## Task brief
The result should be an exact copy of the lines from the one with "O 2.098 9.544 20.299" through the last line of the data below, both included.

## Dataset records
O 4.474 3.346 18.965
Te 5.72 8.762 19.03
Si 2.887 8.951 19.039
Si 8.698 13.511 18.979
Te 8.661 20.136 18.97
O 7.284 12.397 19.208
Te 5.796 13.768 19.227
O 4.452 1.03 19.414
Ca 2.809 11.923 19.538
O 7.132 19.124 19.555
O 4.178 7.889 19.687
Rb 3.093 18.046 19.661
O 6.942 1.584 19.905
Ca 8.61 10.477 19.87
O 1.691 1.535 20.102
O 9.566 12.717 20.093
Rb 8.601 3.779 20.203
O 4.908 20.161 20.187
O 2.098 9.544 20.299
O 4.669 12.697 20.252
O 9.711 19.983 20.425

## Reply to the exercise
O 2.098 9.544 20.299
O 4.669 12.697 20.252
O 9.711 19.983 20.425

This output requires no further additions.